§ **Exercise details**: In how many lines of the listing does the string "Pnma" appear? Give only the number.
--------------------
Ba1 H1 Mg1 Sb1 (P3m1) was studied in mBEEF, where its formation enthalpy equals -0.83 eV/atom.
DFT-r2SCAN predicts that CuFe4Nb2Ti3As5 in I-4m2 has a density ρ of 7.30 g/cm³, a decomposition energy ΔE_d (compound minus competing phases) of 146 meV atom⁻¹ and an atomization energy per atom of 4.74 eV atom⁻¹.
DFT-r2SCAN predicts that WMg3ON3 in Pm-3m has a plasma energy (minimum over polarisation directions) of 5.07 eV, a second-highest principal plasma energy divided by the highest of 1, an α_sol (flat surface) of 45 %, a daylight transmittance at a film thickness of 10 nm of 88 %, a LSPR quality factor −ε′/ε″ (λ = 633 nm) of 0.00 and an optical reflectivity at a wavelength of 633 nm of 1 %.
r2SCAN+rVV10 gives Ca2SnO4 in Pbam (temperature: 300) a maximum directional lattice thermal conductivity at room temperature from the Boltzmann transport equation with r2SCAN of 18.54 W/m·K, an average LTC at room temperature excluding isotope scattering, from r2SCAN Boltzmann transport calculations of 12.80 W/m·K, a four-phonon scattering rate of heat-carrying phonons normalized to their total rate at room temperature (Boltzmann equation, r2SCAN functional) of 5.1 %, a mean free path above which phonons carry half of the heat at room temperature (Boltzmann transport, r²SCAN) of 37.8 nm, a lattice thermal conductivity κ_a at room temperature from r2SCAN BTE calculations of 9.64 W/m·K and a lattice thermal conductivity along the b axis at room temperature (BTE, r2SCAN) of 9.52 W/m·K.
Boltzmann equation in the hybrid HSE06, with Be's mass set to 87.6 gives BeB4S7 in C2 (temperature: 300, mass of: Be, mass: 87.6) a HSE06 Boltzmann-transport mean phonon thermal conductivity at room temperature with mass substitution on one element of 25.34 W/m·K, a lattice thermal conductivity along the most conductive direction at room temperature from the Boltzmann transport equation (HSE06, atomic mass of one element changed) of 26.87 W/m·K, a smallest principal value of the HSE06 BTE lattice thermal conductivity tensor at room temperature with the mass of one element artificially altered of 24.55 W/m·K, a HSE06 BTE anisotropy factor of κ_lat (max/min over directions) at room temperature with the mass of one atomic species changed of 1.09, an average isotopically pure lattice thermal conductivity at room temperature (BTE, HSE06, atomic mass of one element changed) of 25.78 W/m·K and a mean frequency-normalised phonon broadening at room temperature from HSE06 Boltzmann transport with one element's atomic mass artificially changed of 0.48 %.
Meep, on r2SCAN with the gap of HSE06 predicts that Ir8V2Nb3Ta3Ge8 in P-4 (remark: a lower bound) has a wire-grid PER at 365 nm of 67.6 dB.
DFT-r2SCAN gives Ta4GeSi7 in P3212 a ħω_p (minimum over directions) of 2.88 eV, a largest principal plasma frequency of 3.88 eV, a ρλ product of 23.4 10⁻¹⁶ Ω m², a ρλ figure of merit along the optimum axis of 21.8 10⁻¹⁶ Ω m², a product of bulk resistivity and mean free path along the least favourable axis of 27.3 10⁻¹⁶ Ω m² and an rms electron velocity at the Fermi level of 4.34 10⁵ m/s.
DFT-r2SCAN gives ScNa4As in I4/mmm a density ρ of 1.81 g/cm³, a decomposition energy ΔE_d (compound minus competing phases) of 38 meV atom⁻¹, an atomization energy per atom of 2.36 eV atom⁻¹ and an electronic DOS g(E_F) of 0.40 per eV per atom.
r2SCAN+D4 gives IrGaSe3 in R3m a formation enthalpy of -0.5 eV atom⁻¹.
DFT-HSE06 gives ULi3F6 in Cmcm a largest local moment of 2.55 μB, a saturation magnetization of 0.33 T and an energy of the lowest non-ferromagnetic order relative to the ferromagnetic state of 0.0 meV per magnetic atom.
DFT-HSE06 gives CuGeSiAs3 in Cc a formation enthalpy of -0.1 eV atom⁻¹.
DFT-r2SCAN gives SnLaNa in F-43m a G of 16 GPa and a Young's modulus of elasticity of 41 GPa.
r2SCAN+rVV10 predicts that InScCuS4 in Imma has a cell volume per atom of 20 A^3/atom.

Calculated properties

With r²SCANh, we obtain for Ag16MgZn7Si8Se32 (I-4) a magnetic moment per atom of 0.00 μB/atom.

With r²SCAN, we obtain for orthorhombic Sc-Zr-Co compound ScZr2Co (Pnma, orthorhombic) a magnetic moment per atom of 0.00 μB/atom.

Calculations on TiSiO3 (C2/m) with r²SCAN+U+rVV10 (remark: the magnetic order is undecided) yield a magnetic moment per atom of 0.00 μB/atom.

Calculations on trigonal Li-Ag-Sn compound Li17Ag3Sn6 (P31m, trigonal) with r²SCAN+rVV10 yield a magnetic moment per atom of 0.00 μB/atom.

Calculations on monoclinic Na2ZnGeO4 (Pc, monoclinic) with r²SCAN+rVV10 yield a magnetic moment per atom of 0.00 μB/atom.

Calculations on white tin (elemental tin) with r²SCAN+rVV10 yield a magnetic moment per atom of 0.00 μB/atom.

Calculations on ThCoBC (P4/nmm) with r²SCAN yield a magnetic moment per atom of 0.00 μB/atom.

Calculations on orthorhombic Sr-Ag-Al compound Sr3Ag4Al4 (Immm, orthorhombic) with r²SCAN yield a magnetic moment per atom of 0.00 μB/atom.

With r²SCAN, we obtain for orthorhombic bismuth titanium oxide (Bi2TiO5) (Pnma, orthorhombic) a magnetic moment per atom of 0.00 μB/atom.

Calculations on Ho3Zr2Sb3 (P63/mcm) with r²SCAN+rVV10 (remark: 4f moments left out) yield a magnetic moment per atom of 0.00 μB/atom.

With r²SCAN+rVV10, we obtain for Sc5PS4 (Immm) a magnetic moment per atom of 0.00 μB/atom.

Calculations on tetragonal lithium hafnium germanide (LiHfGe) (P4/nmm, tetragonal) with r²SCAN yield a magnetic moment per atom of 0.00 μB/atom.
Q: What does HSE06 give for substitutional Pd in silicon-I (charge -1, spin 1/2, about C1 symmetry, nucleus: Si with 4 Si at 2.34 to 2.36 Å, 3.88 Å from the atom with the most spin) (remark: not the lowest state that a search found; the ground state is unsure; rough, as it's sensitive to the k-mesh; the isotropic part lacks core polarization)?
A: The isotropic HFCC of ²⁹Si is -27.7 MHz and the anisotropic HF interaction constant b for ²⁹Si (defined by A∥ = a + 2b) is -3.87 MHz.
--------------------
§ **Answer to this task**: 2